WHAT IS EXPECTED =
Your answer should consist of the lines in the data below that contain "from".

Stored dataset items

━━━

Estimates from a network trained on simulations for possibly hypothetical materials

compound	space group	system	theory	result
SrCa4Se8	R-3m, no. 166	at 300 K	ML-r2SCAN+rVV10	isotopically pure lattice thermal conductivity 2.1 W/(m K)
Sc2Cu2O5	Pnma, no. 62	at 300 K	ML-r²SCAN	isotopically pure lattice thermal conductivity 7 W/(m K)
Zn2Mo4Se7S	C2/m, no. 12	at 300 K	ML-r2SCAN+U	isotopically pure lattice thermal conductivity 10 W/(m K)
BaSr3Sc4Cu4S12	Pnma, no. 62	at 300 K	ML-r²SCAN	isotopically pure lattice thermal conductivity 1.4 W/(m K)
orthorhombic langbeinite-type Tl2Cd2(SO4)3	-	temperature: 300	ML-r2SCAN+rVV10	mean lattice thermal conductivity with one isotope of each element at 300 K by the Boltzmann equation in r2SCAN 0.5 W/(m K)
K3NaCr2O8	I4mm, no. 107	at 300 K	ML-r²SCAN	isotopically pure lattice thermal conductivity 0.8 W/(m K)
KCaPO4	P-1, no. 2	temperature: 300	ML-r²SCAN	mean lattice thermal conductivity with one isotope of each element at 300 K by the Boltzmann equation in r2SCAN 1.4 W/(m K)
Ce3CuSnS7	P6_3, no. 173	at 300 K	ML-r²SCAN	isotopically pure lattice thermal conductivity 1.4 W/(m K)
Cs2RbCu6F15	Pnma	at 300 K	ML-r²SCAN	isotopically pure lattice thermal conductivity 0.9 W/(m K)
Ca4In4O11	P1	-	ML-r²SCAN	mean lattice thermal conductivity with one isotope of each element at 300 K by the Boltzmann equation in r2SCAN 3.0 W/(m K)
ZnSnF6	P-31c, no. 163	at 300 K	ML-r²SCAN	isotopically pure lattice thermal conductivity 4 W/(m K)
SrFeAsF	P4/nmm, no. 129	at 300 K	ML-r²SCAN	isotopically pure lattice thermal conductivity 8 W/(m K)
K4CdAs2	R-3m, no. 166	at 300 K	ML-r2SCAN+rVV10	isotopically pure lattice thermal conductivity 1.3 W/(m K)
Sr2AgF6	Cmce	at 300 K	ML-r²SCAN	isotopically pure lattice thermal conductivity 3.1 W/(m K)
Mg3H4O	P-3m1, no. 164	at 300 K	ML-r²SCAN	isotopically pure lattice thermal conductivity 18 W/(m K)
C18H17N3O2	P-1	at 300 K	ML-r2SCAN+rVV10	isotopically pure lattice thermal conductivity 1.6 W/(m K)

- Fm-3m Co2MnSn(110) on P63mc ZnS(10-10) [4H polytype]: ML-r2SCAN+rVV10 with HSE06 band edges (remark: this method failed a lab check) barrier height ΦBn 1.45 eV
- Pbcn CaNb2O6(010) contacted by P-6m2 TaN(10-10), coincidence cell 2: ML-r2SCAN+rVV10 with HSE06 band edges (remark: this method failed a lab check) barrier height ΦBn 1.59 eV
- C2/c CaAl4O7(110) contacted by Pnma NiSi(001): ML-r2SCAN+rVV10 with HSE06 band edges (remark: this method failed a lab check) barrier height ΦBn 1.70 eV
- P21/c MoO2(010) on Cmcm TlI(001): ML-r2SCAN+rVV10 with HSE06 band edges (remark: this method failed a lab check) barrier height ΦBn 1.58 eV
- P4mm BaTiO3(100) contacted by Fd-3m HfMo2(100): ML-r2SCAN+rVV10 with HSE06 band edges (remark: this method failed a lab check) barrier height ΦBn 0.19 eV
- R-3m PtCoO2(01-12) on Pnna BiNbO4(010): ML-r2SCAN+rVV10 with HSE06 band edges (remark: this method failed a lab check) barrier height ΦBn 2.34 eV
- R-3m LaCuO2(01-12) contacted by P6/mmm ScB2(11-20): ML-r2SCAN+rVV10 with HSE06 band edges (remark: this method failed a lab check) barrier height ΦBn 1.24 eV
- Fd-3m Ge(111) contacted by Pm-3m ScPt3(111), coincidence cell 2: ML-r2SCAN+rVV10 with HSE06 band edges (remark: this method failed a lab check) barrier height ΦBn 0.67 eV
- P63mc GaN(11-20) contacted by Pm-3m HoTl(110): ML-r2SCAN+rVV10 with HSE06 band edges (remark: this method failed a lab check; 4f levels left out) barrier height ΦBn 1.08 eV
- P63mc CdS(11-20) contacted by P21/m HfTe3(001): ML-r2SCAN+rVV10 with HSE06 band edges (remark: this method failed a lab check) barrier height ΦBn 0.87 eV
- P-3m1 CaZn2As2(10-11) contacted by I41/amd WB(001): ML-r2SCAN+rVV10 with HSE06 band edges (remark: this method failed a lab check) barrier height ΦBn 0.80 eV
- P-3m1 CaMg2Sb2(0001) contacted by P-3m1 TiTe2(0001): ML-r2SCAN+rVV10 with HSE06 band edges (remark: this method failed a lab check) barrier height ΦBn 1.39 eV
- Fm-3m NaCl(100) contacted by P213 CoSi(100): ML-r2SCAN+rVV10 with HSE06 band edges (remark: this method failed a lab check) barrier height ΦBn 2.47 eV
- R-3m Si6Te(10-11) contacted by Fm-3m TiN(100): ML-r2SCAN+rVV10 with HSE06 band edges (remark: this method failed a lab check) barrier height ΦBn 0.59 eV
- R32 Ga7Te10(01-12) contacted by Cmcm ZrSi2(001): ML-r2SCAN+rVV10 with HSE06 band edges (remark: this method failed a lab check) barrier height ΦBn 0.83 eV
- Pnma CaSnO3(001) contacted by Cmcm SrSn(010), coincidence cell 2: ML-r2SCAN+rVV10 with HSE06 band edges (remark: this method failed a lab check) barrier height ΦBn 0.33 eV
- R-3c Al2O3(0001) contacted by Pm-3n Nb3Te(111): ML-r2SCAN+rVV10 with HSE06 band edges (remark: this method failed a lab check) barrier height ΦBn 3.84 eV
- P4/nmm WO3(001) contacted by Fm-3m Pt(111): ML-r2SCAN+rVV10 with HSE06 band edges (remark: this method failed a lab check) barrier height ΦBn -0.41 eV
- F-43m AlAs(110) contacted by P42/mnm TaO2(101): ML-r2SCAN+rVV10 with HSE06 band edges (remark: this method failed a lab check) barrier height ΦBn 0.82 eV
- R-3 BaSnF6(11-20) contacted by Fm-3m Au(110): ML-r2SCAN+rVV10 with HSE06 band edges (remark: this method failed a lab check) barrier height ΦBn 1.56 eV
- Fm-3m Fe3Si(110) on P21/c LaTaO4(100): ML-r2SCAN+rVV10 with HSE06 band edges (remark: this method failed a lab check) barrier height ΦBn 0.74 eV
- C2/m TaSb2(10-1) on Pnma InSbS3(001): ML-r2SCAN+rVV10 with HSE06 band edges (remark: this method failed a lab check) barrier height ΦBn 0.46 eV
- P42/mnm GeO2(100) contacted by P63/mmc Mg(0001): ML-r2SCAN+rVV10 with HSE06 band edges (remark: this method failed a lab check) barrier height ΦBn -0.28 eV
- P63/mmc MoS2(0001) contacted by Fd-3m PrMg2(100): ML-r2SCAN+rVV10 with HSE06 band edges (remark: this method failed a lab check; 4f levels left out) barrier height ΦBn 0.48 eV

━━━

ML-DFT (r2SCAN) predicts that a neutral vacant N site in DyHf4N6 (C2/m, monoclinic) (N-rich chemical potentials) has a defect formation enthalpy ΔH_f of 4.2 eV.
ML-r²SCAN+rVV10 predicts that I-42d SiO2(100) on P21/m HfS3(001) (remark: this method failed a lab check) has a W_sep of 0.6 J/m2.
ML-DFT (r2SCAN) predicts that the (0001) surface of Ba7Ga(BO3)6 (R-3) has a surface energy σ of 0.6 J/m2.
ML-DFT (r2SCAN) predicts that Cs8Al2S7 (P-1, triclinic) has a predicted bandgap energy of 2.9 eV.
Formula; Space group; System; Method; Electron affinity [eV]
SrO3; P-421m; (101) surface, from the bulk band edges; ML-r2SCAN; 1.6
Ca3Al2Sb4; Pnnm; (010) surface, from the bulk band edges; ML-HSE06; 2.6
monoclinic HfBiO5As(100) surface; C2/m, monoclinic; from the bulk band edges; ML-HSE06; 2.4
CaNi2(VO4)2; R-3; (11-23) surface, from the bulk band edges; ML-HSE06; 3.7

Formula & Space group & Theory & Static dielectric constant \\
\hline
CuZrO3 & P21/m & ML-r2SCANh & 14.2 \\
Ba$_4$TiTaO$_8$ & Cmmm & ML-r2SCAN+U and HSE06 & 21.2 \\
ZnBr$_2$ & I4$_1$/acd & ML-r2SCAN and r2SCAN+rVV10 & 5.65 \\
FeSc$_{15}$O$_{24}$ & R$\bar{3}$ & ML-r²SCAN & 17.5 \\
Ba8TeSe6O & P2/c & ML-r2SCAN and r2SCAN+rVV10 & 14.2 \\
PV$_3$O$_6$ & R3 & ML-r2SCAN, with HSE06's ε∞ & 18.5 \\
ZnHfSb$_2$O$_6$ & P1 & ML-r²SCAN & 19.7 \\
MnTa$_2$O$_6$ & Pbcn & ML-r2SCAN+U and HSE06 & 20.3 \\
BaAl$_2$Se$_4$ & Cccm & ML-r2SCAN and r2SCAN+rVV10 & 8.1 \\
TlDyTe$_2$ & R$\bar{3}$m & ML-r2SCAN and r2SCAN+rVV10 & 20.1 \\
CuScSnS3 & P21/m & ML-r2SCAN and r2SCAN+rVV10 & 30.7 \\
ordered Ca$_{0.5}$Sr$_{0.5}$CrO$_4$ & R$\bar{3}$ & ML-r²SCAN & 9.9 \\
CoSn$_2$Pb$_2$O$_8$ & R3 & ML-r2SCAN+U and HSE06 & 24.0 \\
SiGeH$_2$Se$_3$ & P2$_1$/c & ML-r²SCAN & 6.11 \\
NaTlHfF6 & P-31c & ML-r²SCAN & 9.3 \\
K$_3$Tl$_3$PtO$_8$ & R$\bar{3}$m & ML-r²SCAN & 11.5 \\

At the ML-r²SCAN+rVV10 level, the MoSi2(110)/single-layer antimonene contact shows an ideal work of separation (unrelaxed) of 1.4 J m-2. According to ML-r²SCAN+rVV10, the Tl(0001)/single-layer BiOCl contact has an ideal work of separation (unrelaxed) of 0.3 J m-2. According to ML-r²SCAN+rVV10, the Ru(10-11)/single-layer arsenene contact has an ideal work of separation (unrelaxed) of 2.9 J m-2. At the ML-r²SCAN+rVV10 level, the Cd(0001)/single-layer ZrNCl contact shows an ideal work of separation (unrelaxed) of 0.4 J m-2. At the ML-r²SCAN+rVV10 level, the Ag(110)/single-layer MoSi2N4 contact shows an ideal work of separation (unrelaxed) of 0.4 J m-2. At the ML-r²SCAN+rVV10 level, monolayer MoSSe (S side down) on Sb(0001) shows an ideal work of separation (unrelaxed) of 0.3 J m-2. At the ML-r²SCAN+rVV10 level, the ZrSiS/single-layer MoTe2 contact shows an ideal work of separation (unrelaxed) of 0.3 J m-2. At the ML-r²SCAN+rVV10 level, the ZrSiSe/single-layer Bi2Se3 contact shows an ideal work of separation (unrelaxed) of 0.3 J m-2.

━━━

OUTPUT BELOW =
Estimates from a network trained on simulations for possibly hypothetical materials
SrO3; P-421m; (101) surface, from the bulk band edges; ML-r2SCAN; 1.6
Ca3Al2Sb4; Pnnm; (010) surface, from the bulk band edges; ML-HSE06; 2.6
monoclinic HfBiO5As(100) surface; C2/m, monoclinic; from the bulk band edges; ML-HSE06; 2.4
CaNi2(VO4)2; R-3; (11-23) surface, from the bulk band edges; ML-HSE06; 3.7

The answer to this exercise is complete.